▶ What the exercise asks: Once you reach the line containing "Si 1.734 10.653 10.919" in the data below, restate each line word for word up to and including the one containing "Cu 9.604 13.66 17.695".

▶ Source records:
Relaxed surfaces of LaCu5Si3 (Pnma)

Miller indices refer to the conventional cell with roughly a = 19.4 Å, b = 4.0 Å, c = 6.9 Å. A slab's termination, or an adsorbate's site, needn't be the most stable one. Unless it was free, the lattice is the bulk crystal's, which may come from another functional.

A (401) slab (60 Cu, 12 La and 36 Si atoms), relaxed in r2SCAN with the first 45 atoms held:
108
Lattice="4.0187 0 0 0 33.2678 0 0 0 29.0513" pbc="T T F"
Cu 3.014 9.573 12.231
Cu 1.005 22.948 12.2
Cu 3.014 0.431 12.363
Si 1.005 25.377 12.437
Si 1.005 19.585 12.531
Cu 3.014 26.778 12.649
Cu 1.005 17.049 12.699
Cu 3.014 21.037 12.975
La 1.005 29.186 12.986
Cu 1.005 7.845 13.159
Si 3.014 31.493 13.306
Si 1.005 10.2 13.502
Cu 3.014 18.586 13.475
Cu 1.005 1.637 13.592
Si 1.005 4.099 13.679
Cu 3.014 5.584 13.839
Cu 3.014 11.522 13.817
La 1.005 13.941 14.002
Si 3.014 16.302 14.052
Si 1.005 21.639 14.342
La 3.014 24 14.392
Cu 1.005 26.419 14.577
Cu 1.005 32.357 14.555
Si 3.014 0.574 14.714
Cu 3.014 3.036 14.802
Cu 1.005 19.354 14.919
Si 3.014 27.741 14.891
Si 1.005 6.447 15.087
Cu 3.014 30.096 15.235
La 3.014 8.755 15.407
Cu 1.005 16.904 15.419
Cu 1.005 11.163 15.745
Cu 3.014 20.892 15.695
Si 3.014 18.356 15.863
Cu 1.005 4.242 16.031
Si 3.014 12.564 15.957
Cu 3.014 14.993 16.194
Cu 1.005 28.368 16.162
Cu 3.014 5.851 16.325
Si 1.005 30.797 16.399
Si 1.005 25.005 16.494
Cu 3.014 32.198 16.611
Cu 1.005 22.469 16.661
La 1.005 1.338 16.949
Cu 3.014 26.457 16.937
Si 3.014 1.663 8.391
Cu 1.005 0.386 8.528
Si 1.005 14.482 8.486
Cu 3.014 4.086 8.624
Cu 1.005 2.741 8.99
Cu 1.005 11.906 9.221
Cu 3.014 13.249 9.168
Cu 3.014 15.617 9.301
Si 1.005 5.084 9.467
Si 1.005 31.645 9.69
Cu 3.014 6.134 9.955
La 1.005 8.562 10.03
Cu 1.005 29.352 9.961
Cu 3.014 33.107 9.974
Si 3.014 11.004 10.109
Si 1.005 16.303 10.357
La 3.014 18.681 10.403
Si 3.014 28.298 10.672
Cu 1.005 21.039 10.779
Cu 1.005 27.029 10.814
Cu 1.005 13.939 10.864
Si 3.014 22.254 10.854
Cu 3.014 30.715 10.875
Si 1.005 1.021 10.966
Cu 3.014 24.534 11.42
La 3.014 3.305 11.476
Cu 1.005 11.55 11.651
Cu 1.005 5.744 11.844
Si 3.014 12.956 11.828
Cu 3.014 15.459 11.803
Si 3.014 7.214 11.971
Cu 1.005 32.1 12.036
Cu 1.005 13.223 17.192
Si 3.014 3.64 17.397
Cu 1.005 7.203 17.519
Cu 3.014 24.016 17.507
Si 1.005 15.652 17.578
Cu 3.014 16.891 17.631
Si 1.005 9.631 17.719
Cu 3.014 11.07 17.74
La 1.005 19.266 17.971
Si 3.014 21.647 18.061
Cu 1.005 4.793 18.347
Si 1.005 26.977 18.354
La 3.014 29.42 18.379
Cu 1.005 31.844 18.465
Si 3.014 6.298 18.64
Cu 3.014 8.644 18.786
Si 3.014 32.888 18.967
Cu 1.005 24.681 19.13
Cu 1.005 22.304 19.155
Si 1.005 11.781 19.252
La 3.014 14.097 19.266
Cu 3.014 26.008 19.284
Cu 3.014 1.985 19.372
Cu 1.005 0.658 19.81
Cu 3.014 4.329 19.915
Si 3.014 23.471 19.895
Si 1.005 3.102 20.128
Cu 3.014 10.975 20.198
Cu 1.005 9.587 20.319
La 1.005 6.578 20.946
Si 3.014 8.807 21.242

A (112) slab (100 Cu, 20 La and 60 Si atoms), relaxed in r2SCAN:
180
Lattice="10.4728 0 0 3.0842 19.8021 0 0 0 28.504" pbc="T T F"
Si 10.601 0.885 7.803
Si 9.633 10.722 8.009
La 3.015 1.971 8.199
La 1.932 12.159 8.246
Cu 8.345 1.638 8.293
Cu 10.4 3.168 8.265
Cu 9.289 13.009 8.324
Si 5.841 0.731 8.389
Si 4.754 10.959 8.458
Cu 7.285 11.356 8.519
Si 7.116 13.738 8.489
Si 8.259 3.964 8.592
Cu 4.897 13.197 8.706
Cu 6.156 2.953 8.878
Cu 12.246 19.233 9.023
Cu 5.392 8.859 9.062
Cu 9.868 18.541 9.112
Cu 3.012 9.49 9.225
Cu 4.277 19.205 9.309
Cu 8.39 9.228 9.41
Cu 10.92 9.31 9.406
Cu 7.42 19.063 9.464
Si 1.499 4.204 9.65
Cu 3.665 5.003 9.676
Si 10.788 14.31 9.701
Cu 2.532 15.059 9.732
Si 3.854 7.314 9.835
La 6.747 6.218 9.95
La 5.608 16.072 9.886
Si 2.814 17.435 10.048
Cu 9.724 5.022 10.135
Cu 1.507 6.542 10.113
Cu 8.456 14.727 10.131
Si 7.474 0.728 10.328
Cu 10.976 16.662 10.286
Si 8.488 17.031 10.281
Si 9.627 7.433 10.376
Si 6.506 10.298 10.505
Cu 6.399 12.845 10.695
Si 2.719 0.412 10.796
Cu 5.097 1.347 10.769
Cu 7.614 3.126 10.809
Si 3.986 13.512 10.844
La 10.4 1.775 10.888
Si 5.193 3.715 10.917
Si 1.734 10.653 10.919
Cu 4.186 11.074 10.911
La 9.344 11.786 10.964
Cu 2.85 2.895 11.209
Cu 12.131 13.013 11.244
Cu 2.433 8.42 11.422
Cu 11.856 18.729 11.621
Cu 9.193 18.967 11.586
Cu 5.093 8.64 11.682
Cu 6.765 18.213 11.69
Cu 4.163 18.526 11.835
Cu 7.897 8.783 11.892
Cu 10.496 9.126 11.899
Cu 0.867 4.562 12.033
Cu 10.1 14.665 12.079
Si 11.237 6.917 12.429
Si 7.737 13.94 12.374
Si 9.004 3.966 12.454
Cu 8.798 6.35 12.518
La 3.652 5.824 12.645
Cu 5.335 14.33 12.639
Si 10.236 17.11 12.605
La 2.545 15.7 12.683
Cu 7.898 16.293 12.737
Cu 6.57 4.628 12.751
Si 4.461 0.359 12.909
Si 6.446 7.103 12.958
Si 3.436 9.969 12.973
Si 5.412 16.685 12.962
Cu 4.503 2.73 13.083
Cu 3.297 12.498 13.071
Cu 1.988 0.88 13.186
Si 10.108 0.009 13.396
La 7.353 1.401 13.37
Cu 11.537 10.792 13.413
La 6.237 11.369 13.439
Si 2.153 3.237 13.6
Si 9.1 10.242 13.558
Si 11.438 13.175 13.593
Cu 9.084 12.607 13.844
Cu 10.31 2.416 13.908
Cu 9.825 8.026 14.075
Cu 1.956 8.339 14.091
Cu 6.102 18.666 14.142
Cu 8.762 18.391 14.15
Cu 4.789 8.446 14.413
Cu 7.392 8.759 14.429
Cu 3.727 17.921 14.362
Cu 11.54 18.196 14.354
Cu 6.907 14.369 14.596
Cu 8.134 4.179 14.66
Si 5.779 3.61 14.912
Si 8.117 6.543 14.946
Si 4.592 13.548 14.904
La 10.98 5.416 15.066
Cu 5.681 5.993 15.091
La 9.864 15.384 15.134
Si 7.11 16.776 15.108
Cu 4.756 15.905 15.318
Cu 3.448 4.288 15.434
Cu 2.242 14.056 15.421
Si 1.333 0.1 15.542
Si 3.309 6.816 15.531
Si 10.772 9.682 15.546
Si 12.757 16.426 15.595
Cu 9.319 0.492 15.767
La 4.2 1.085 15.821
Cu 10.648 12.157 15.753
Cu 1.41 2.455 15.866
La 3.093 10.961 15.859
Si 10.066 19.477 15.899
Cu 8.42 10.435 15.986
Si 8.214 12.819 16.05
Si 9.48 2.845 16.13
Si 5.98 9.868 16.075
Cu 7.118 2.121 16.425
Cu 5.878 12.223 16.471
Cu 6.721 7.659 16.605
Cu 9.32 8.002 16.612
Cu 5.666 18.061 16.669
Cu 1.651 8.145 16.822
Cu 3.064 18.374 16.814
Cu 11.109 17.62 16.918
Cu 8.446 17.858 16.883
Cu 4.312 8.365 17.082
Cu 5.087 3.773 17.26
Cu 3.895 13.89 17.295
La 7.874 4.999 17.54
Cu 2.559 5.711 17.593
Si 5.011 6.133 17.585
Si 12.024 13.071 17.587
La 6.818 15.011 17.616
Si 2.759 3.273 17.66
Cu 9.604 13.66 17.695
Cu 12.121 15.438 17.735
Si 4.026 16.374 17.708
Cu 10.819 3.94 17.809
Si 10.712 6.487 17.999
Si 7.591 9.352 18.128
Cu 6.242 0.124 18.218
Si 9.743 16.057 18.176
Si 11.813 19.556 18.223
Cu 8.762 2.059 18.373
Cu 5.238 10.244 18.391
Cu 7.494 11.763 18.369
Si 7.015 19.152 18.456
La 1.137 0.713 18.618
La 10.47 10.567 18.554
Si 2.89 9.471 18.669
Cu 4.213 1.726 18.772
Si 6.43 2.475 18.803
Cu 3.08 11.783 18.828
Si 5.246 12.581 18.854
Cu 12.882 17.524 19.04
Cu 6.298 7.475 19.098
Cu 8.827 7.557 19.094
Cu 5.552 17.382 19.195
Cu 3.733 7.295 19.279
Cu 1.353 7.926 19.442
Cu 10.434 18.046 19.392
Cu 8.055 17.355 19.481
Cu 11.061 13.832 19.626
Cu 1.848 3.589 19.798
Si 8.958 12.821 19.912
Si 10.101 3.047 20.015
Cu 9.932 5.429 19.985
Si 1.991 5.826 20.046
Si 11.377 16.054 20.115
Cu 7.928 3.776 20.18
Cu 6.818 13.617 20.239
Cu 8.872 15.147 20.211
La 4.813 4.626 20.258
La 3.729 14.814 20.305
Si 7.585 6.063 20.495
Si 6.617 15.9 20.701

A (711) slab (100 Cu, 20 La and 60 Si atoms), relaxed in r2SCAN:
180
Lattice="7.8249 0 0 -1.2022 31.1144 0 0 0 26.4713" pbc="T T F"
Si -0.171 8.411 7.825
Si 0.64 14.016 8.226
La 3.07 27.237 8.227
La 1.344 10.998 8.344
Si 3.832 2.455 8.388
Cu 5.622 7.433 8.424
Cu 5.907 9.993 8.441
Cu 2.763 0.455 8.49
Cu 5.733 3.752 8.545
Cu 1.561 16.156 8.456
Si 3.814 8.883 8.621
Cu 6.428 12.995 8.631
Cu 6.92 15.636 8.636
Si -0.072 17.86 8.662
Cu 2.27 22.384 8.657
Si 4.233 12.084 8.779
Si 5.669 28.648 8.826
Cu -0.044 6.232 8.896
Cu 4.663 14.578 8.928
La 2.763 19.255 9.038
Cu 6.463 30.906 9.041
Si 5.965 1.488 9.098
Cu 1.734 7.97 9.155
Si 0.123 27.323 9.166
Cu 3.919 30.287 9.201
Cu 1.393 29.334 9.305
La 0.939 2.902 9.505
Si 0.287 21.543 9.462
Cu 4.139 24.294 9.477
Cu 2.434 14.097 9.733
Si 3.508 16.393 9.746
Cu 6.248 22.941 9.726
Cu 5.748 26.437 9.734
Cu 5.872 20.428 9.832
Si 5.8 5.55 9.933
Cu 5.745 17.364 9.904
Si 4.111 21.966 9.861
Cu 3.744 4.225 10.124
Si 1.918 5.759 10.132
La 1.019 24.538 10.213
Cu 3.919 7.078 10.268
Si 6.558 11.335 10.276
Cu 3.985 1.22 10.539
Cu 4.321 10.266 10.506
Cu 0.157 19.374 10.468
Si 1.707 0.092 10.568
Cu 0.136 13.329 10.575
Cu -0.719 29.065 10.668
Si 6.083 15.004 10.786
La 6.942 8.392 10.929
Cu 2.611 11.926 10.889
Si 3.625 26.048 10.93
Cu 5.925 3.206 11.04
Si 2.049 9.457 11.039
Cu 4.935 12.911 10.963
Cu 4.511 28.362 11.017
Cu 1.821 27.661 11.245
Cu 2.006 21.622 11.253
Si 2.723 29.96 11.258
Cu -0.143 5.342 11.398
La 0.882 16.438 11.391
Si 5.97 24.659 11.353
Cu -0.518 26.732 11.586
Si 5.936 18.885 11.7
Cu 3.79 14.929 11.826
Cu 3.753 17.705 11.763
Cu 4.096 20.408 11.776
Cu 3.768 23.578 11.849
La 6.728 0.288 11.926
Cu 0.482 11.203 11.98
Cu 2.066 7.197 12.126
Si 1.954 19.279 12.062
Si 3.872 2.835 12.237
Cu 2.053 4.388 12.208
Si 4.189 8.641 12.327
Si 1.669 13.597 12.286
Cu 1.706 1.66 12.397
La 6.906 21.803 12.412
Si -0.071 3.218 12.585
Cu 5.547 10.866 12.552
Cu 5.822 16.63 12.631
Cu 0.666 29.681 12.612
Cu 5.019 26.447 12.781
La 4.892 5.657 12.924
Si 6.246 28.567 12.852
Si 1.684 23.278 13.021
Cu 3.8 0.536 13.12
Cu 2.852 10.452 13.101
Si 3.816 12.653 13.079
Cu 2.54 25.627 13.105
Si -0.119 6.775 13.392
Cu 0.846 8.977 13.37
Cu -0.103 18.893 13.351
Cu -0.045 24.916 13.366
La 6.63 13.772 13.547
Si 0.811 27.265 13.45
Si 4.074 21.976 13.619
Cu 5.301 24.096 13.69
Cu 5.7 2.799 13.841
Cu 5.975 8.563 13.919
Si 3.768 16.21 13.886
Cu 1.829 20.862 13.86
Si 7.333 10.788 14.144
Cu 1.991 17.769 14.074
La 3.414 28.739 14.059
Si 2.028 5.831 14.185
Si -0.175 16.593 14.235
Cu 1.631 12.231 14.345
Cu 1.644 15.04 14.264
Si 1.743 0.149 14.409
Cu 3.215 8.225 14.491
La 4.794 19.141 14.545
Cu -0.093 4.5 14.645
Cu 6.551 26.965 14.622
Cu -0.056 1.723 14.708
Cu 6.224 30.135 14.695
Si 5.586 0.544 14.772
Cu 3.013 23.811 14.886
La 2.815 2.99 15.081
Cu 3.84 14.086 15.074
Si 4.35 25.884 15.118
Si -0.229 20.583 15.214
Cu 0.674 22.882 15.226
Cu 0.489 28.921 15.218
Si 1.648 9.972 15.432
Cu 5.597 16.222 15.431
Cu 6.587 6.517 15.508
La 4.579 11.037 15.542
Cu 5.809 22.181 15.455
Si 6.695 24.495 15.542
Cu 1.086 7.503 15.582
Si 5.439 4.424 15.685
Cu 3.214 21.478 15.804
Cu 3.561 6.099 15.897
Cu -0.288 18.208 15.932
Si 1.991 19.337 15.904
Cu 3.54 0.055 16.003
Cu 7.201 9.163 15.965
Si 4.964 8.094 16.196
Cu -0.222 12.35 16.204
Si 1.779 13.67 16.34
Cu -0.047 15.204 16.348
La 1.476 26.005 16.259
Si 5.722 13.879 16.539
Cu 5.776 2.065 16.567
Si 6.209 28.577 16.611
Cu 4.447 30.115 16.64
Si 0.189 3.036 16.725
Cu 1.263 5.331 16.738
Cu 4.572 24.105 16.737
Cu 4.072 27.601 16.745
La 2.758 16.526 16.966
Cu 6.181 26.249 16.994
Si 2.208 29 17.01
Cu 1.102 21.209 17.166
Cu 1.963 11.459 17.316
Cu 6.4 20.256 17.27
Si 2.372 23.22 17.305
La 0.934 0.173 17.434
Si 5.556 17.941 17.374
Cu 3.857 19.637 17.43
Cu 6.859 4.851 17.543
Cu 3.741 13.197 17.575
Si 4.651 21.895 17.646
Si 7.289 7.345 17.693
Si 3.769 1.569 17.809
Cu 4.602 3.792 17.836
Cu 5.094 6.434 17.841
Si -0.117 10.546 17.85
Cu 0.225 28.159 17.814
Cu 5.789 15.676 17.927
Cu 2.136 3.273 18.015
Cu 5.615 9.436 18.031
Cu 5.9 11.995 18.047
Cu 0.934 18.973 17.981
La 2.353 8.431 18.127
Si -0.135 16.973 18.083
Si 3.057 5.413 18.246
La -0.575 23.306 18.245
Si 3.868 11.017 18.646

A (210) slab (60 Cu, 12 La and 36 Si atoms), relaxed in r2SCAN:
108
Lattice="6.7141 0 0 0 21.2152 0 0 0 26.9856" pbc="T T F"
La 5.72 0.757 8.048
La 4.351 11.365 8.048
Cu 2.507 0.285 8.228
Cu 0.85 10.893 8.228
Si 2.86 2.482 8.62
Si 0.497 13.09 8.62
Cu 0.949 7.472 9.026
Cu 2.408 18.08 9.026
Cu 0.653 3.182 9.158
Cu 4.21 8.123 9.232
Cu 2.704 13.79 9.158
Cu 5.861 18.73 9.232
Cu 4.859 3.673 9.331
Si 2.267 9.382 9.314
Cu 5.212 14.281 9.331
Si 1.09 19.99 9.314
Si 6.224 9.373 9.37
Si 3.847 19.981 9.37
Si 0.159 5.37 9.8
Si 3.198 15.977 9.8
Si 4.452 5.85 10.171
Si 5.619 16.457 10.171
Cu 1.304 1.016 10.377
Cu 3.804 0.989 10.426
Cu 2.053 11.623 10.377
Cu 6.267 11.597 10.426
Si 5.895 2.077 10.757
Cu 2.536 7.152 10.811
Cu 6.012 7.46 10.845
Si 4.176 12.685 10.757
Cu 0.821 17.759 10.811
Cu 4.059 18.067 10.845
La 2.535 3.826 11.436
La 0.822 14.433 11.436
Cu 0.946 9.225 11.455
Cu 2.411 19.832 11.455
Cu 5.753 4.314 11.766
La 4.204 9.781 11.818
Cu 4.319 14.921 11.766
La 5.867 20.389 11.818
Cu 0.697 6.053 12.319
Cu 2.66 16.661 12.319
Si 2.593 0.827 12.476
Si 0.764 11.434 12.476
Cu 4.337 6.492 12.63
Cu 5.734 17.1 12.63
Cu 0.479 1.883 12.797
Cu 2.878 12.491 12.797
Cu 4.687 2.027 12.907
Cu 5.384 12.634 12.907
Si 2.218 7.737 13.129
Si 1.139 18.345 13.129
Si 6.26 8.001 13.225
Si 3.811 18.608 13.225
Si 0.454 4.08 13.76
Si 2.903 14.687 13.76
Si 4.496 4.343 13.856
Si 5.575 14.95 13.856
Cu 2.027 10.053 14.078
Cu 1.33 20.661 14.078
Cu 6.235 10.197 14.189
Cu 3.836 20.805 14.189
Cu 2.377 5.588 14.356
Cu 0.98 16.196 14.356
Si 5.95 0.646 14.51
Si 4.121 11.254 14.51
Cu 6.017 6.027 14.667
Cu 4.054 16.634 14.667
La 2.51 2.299 15.168
Cu 0.962 7.766 15.22
La 0.847 12.907 15.168
Cu 2.396 18.374 15.22
Cu 5.768 2.856 15.531
La 4.179 8.255 15.55
Cu 4.303 13.463 15.531
La 5.892 18.862 15.55
Cu 0.702 4.621 16.141
Cu 2.655 15.228 16.141
Cu 4.178 4.929 16.175
Si 0.819 10.003 16.229
Cu 5.893 15.536 16.175
Si 2.538 20.61 16.229
Cu 0.447 0.483 16.56
Cu 4.661 0.457 16.608
Cu 2.91 11.091 16.56
Cu 5.41 11.064 16.608
Si 2.262 6.23 16.814
Si 1.095 16.838 16.814
Si 6.555 6.71 17.186
Si 3.516 17.318 17.186
Si 0.49 2.707 17.616
Si 2.867 13.314 17.616
Si 4.447 2.698 17.671
Cu 1.855 8.407 17.655
Si 5.624 13.305 17.671
Cu 1.502 19.015 17.655
Cu 2.504 3.958 17.753
Cu 6.061 8.898 17.828
Cu 0.853 14.565 17.753
Cu 4.01 19.506 17.828
Cu 5.765 4.608 17.96
Cu 4.306 15.215 17.96
Si 3.855 9.598 18.366
Si 6.217 20.206 18.366
Cu 5.864 1.188 18.758
Cu 4.207 11.795 18.758
La 2.363 0.715 18.938
La 0.994 11.323 18.938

▶ Reply:
Si 1.734 10.653 10.919
Cu 4.186 11.074 10.911
La 9.344 11.786 10.964
Cu 2.85 2.895 11.209
Cu 12.131 13.013 11.244
Cu 2.433 8.42 11.422
Cu 11.856 18.729 11.621
Cu 9.193 18.967 11.586
Cu 5.093 8.64 11.682
Cu 6.765 18.213 11.69
Cu 4.163 18.526 11.835
Cu 7.897 8.783 11.892
Cu 10.496 9.126 11.899
Cu 0.867 4.562 12.033
Cu 10.1 14.665 12.079
Si 11.237 6.917 12.429
Si 7.737 13.94 12.374
Si 9.004 3.966 12.454
Cu 8.798 6.35 12.518
La 3.652 5.824 12.645
Cu 5.335 14.33 12.639
Si 10.236 17.11 12.605
La 2.545 15.7 12.683
Cu 7.898 16.293 12.737
Cu 6.57 4.628 12.751
Si 4.461 0.359 12.909
Si 6.446 7.103 12.958
Si 3.436 9.969 12.973
Si 5.412 16.685 12.962
Cu 4.503 2.73 13.083
Cu 3.297 12.498 13.071
Cu 1.988 0.88 13.186
Si 10.108 0.009 13.396
La 7.353 1.401 13.37
Cu 11.537 10.792 13.413
La 6.237 11.369 13.439
Si 2.153 3.237 13.6
Si 9.1 10.242 13.558
Si 11.438 13.175 13.593
Cu 9.084 12.607 13.844
Cu 10.31 2.416 13.908
Cu 9.825 8.026 14.075
Cu 1.956 8.339 14.091
Cu 6.102 18.666 14.142
Cu 8.762 18.391 14.15
Cu 4.789 8.446 14.413
Cu 7.392 8.759 14.429
Cu 3.727 17.921 14.362
Cu 11.54 18.196 14.354
Cu 6.907 14.369 14.596
Cu 8.134 4.179 14.66
Si 5.779 3.61 14.912
Si 8.117 6.543 14.946
Si 4.592 13.548 14.904
La 10.98 5.416 15.066
Cu 5.681 5.993 15.091
La 9.864 15.384 15.134
Si 7.11 16.776 15.108
Cu 4.756 15.905 15.318
Cu 3.448 4.288 15.434
Cu 2.242 14.056 15.421
Si 1.333 0.1 15.542
Si 3.309 6.816 15.531
Si 10.772 9.682 15.546
Si 12.757 16.426 15.595
Cu 9.319 0.492 15.767
La 4.2 1.085 15.821
Cu 10.648 12.157 15.753
Cu 1.41 2.455 15.866
La 3.093 10.961 15.859
Si 10.066 19.477 15.899
Cu 8.42 10.435 15.986
Si 8.214 12.819 16.05
Si 9.48 2.845 16.13
Si 5.98 9.868 16.075
Cu 7.118 2.121 16.425
Cu 5.878 12.223 16.471
Cu 6.721 7.659 16.605
Cu 9.32 8.002 16.612
Cu 5.666 18.061 16.669
Cu 1.651 8.145 16.822
Cu 3.064 18.374 16.814
Cu 11.109 17.62 16.918
Cu 8.446 17.858 16.883
Cu 4.312 8.365 17.082
Cu 5.087 3.773 17.26
Cu 3.895 13.89 17.295
La 7.874 4.999 17.54
Cu 2.559 5.711 17.593
Si 5.011 6.133 17.585
Si 12.024 13.071 17.587
La 6.818 15.011 17.616
Si 2.759 3.273 17.66
Cu 9.604 13.66 17.695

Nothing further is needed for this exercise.